| Work instructions |
In the records that follow, find each line containing "about" and copy it.

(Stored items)
Calculated properties

Within r2SCAN, TiAu3 (Pmmn, #59) is found to have a highest magnetic moment on any atom of 0.56 Bohr magnetons, a μ_0M of 0.00 T, a magnitude of the spin polarization at the Fermi level of 0.0 % and a magnetic energy difference ΔE = E_other − E_FM (lowest-energy other order) of -23 meV per magnetic atom. Within the Bethe-Salpeter equation (on r2SCAN's bands), ZrSn(BO3)2 (R-3, #148) (gap: G0W0) is found to have an E_b^BSE (lowest singlet exciton) of 0.630 eV, a first bright exciton energy above S_1 of 0.000 meV, a first bright exciton's total oscillator strength of 3.45 per nm³, a lowest bright exciton oscillator strength for optimally polarised light of 5.2 per nm³ and an exciton singlet–triplet splitting of 409.1 meV. Nb3CAs2 (P63/mmc, #194) (wavelength: 633, thickness: 10) was studied in r2SCAN+rVV10, where its lowest principal plasma energy equals 3.45 eV, its ratio of the second-largest to the largest principal plasma energy equals 1, its optical reflectance for 633 nm light equals 50 %, its −ε′/ε″ (633 nm) equals 0.00, its L* value equals 75 and its a* equals 1. RaAu2 (P6/mmm, #191) was studied in anisotropic Eliashberg theory in r2SCAN, where its anisotropic Eliashberg T_c (r2SCAN) equals 0.0 K.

formula, space group, system, theory, remark, result
A15 V3Pd, No. 223, -, PET-OMat-S (machine-learned potential), -, G_VRH 71.09 GPa; Hill-averaged Young's modulus 189.0 GPa; elastic tensor component C11 333.8 GPa; elastic tensor component C12 109.7 GPa; elastic tensor component C44 51.98 GPa; Poisson's ratio (Voigt–Reuss–Hill average) 0.329
Ba4BiO6, R-3c, -, MACE-MPA-0 (machine-learned potential), -, elastic tensor component C44 31.09 GPa; Poisson's ratio (Voigt–Reuss–Hill average) 0.308; aggregate compressional wave velocity VP 4.035 km s⁻¹; isotropic aggregate VS 2.124 km s⁻¹; θD^el 261.3 K
Sr2CaO2I2, C2/m, -, r2SCAN-L, -, theoretical smallest valence-to-conduction band gap at the same k-point 3.464 eV
intermetallic Ru4Cu3Al3, No. 8, +0.8% equibiaxial strain in (001), PBEsol, -, density of states within about 0.2 eV of the Fermi energy 0.868 states/eV per atom; strain-induced change in total energy 1.042 meV per atom; mean in-plane stress (negative in compression) 1.724 GPa
intermetallic RuFeCoGa, No. 129, -, r2SCAN, -, theoretical VBM–CBM gap 0.00 eV
intermetallic Fe3Pt2Pd3, No. 115, lattice parameters set to Fe3Pt2Ni3 values, revTPSS, -, density of states within about 0.2 eV of the Fermi energy 0.814 states/eV per atom; spin polarization P close to the Fermi level -36.58 %; largest local magnetic moment (spin contribution) 2.909 μ_B
Sn3Pb3STe5, No. 8, -2.4% equibiaxial strain in (001), r2SCAN, -, volume 32.1 Å³ per atom
intermetallic HfSn2, No. 181, -, PBEsol, -, volume 21.7 Å³ per atom
HfNi4S4 (hafnium nickel sulfide), No. 121, +0.5% equibiaxial strain in (110), r2SCAN, -, volume 16.5 Å³ per atom
Sc2FeC2 (scandium iron carbide), No. 12, -, LAK, -, density of states within about 0.2 eV of the Fermi energy 0.405 states/eV per atom; spin polarization P close to the Fermi level -18.04 %; largest local magnetic moment (spin contribution) 2.209 μ_B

| Response below |
intermetallic Ru4Cu3Al3, No. 8, +0.8% equibiaxial strain in (001), PBEsol, -, density of states within about 0.2 eV of the Fermi energy 0.868 states/eV per atom; strain-induced change in total energy 1.042 meV per atom; mean in-plane stress (negative in compression) 1.724 GPa
intermetallic Fe3Pt2Pd3, No. 115, lattice parameters set to Fe3Pt2Ni3 values, revTPSS, -, density of states within about 0.2 eV of the Fermi energy 0.814 states/eV per atom; spin polarization P close to the Fermi level -36.58 %; largest local magnetic moment (spin contribution) 2.909 μ_B
Sc2FeC2 (scandium iron carbide), No. 12, -, LAK, -, density of states within about 0.2 eV of the Fermi energy 0.405 states/eV per atom; spin polarization P close to the Fermi level -18.04 %; largest local magnetic moment (spin contribution) 2.209 μ_B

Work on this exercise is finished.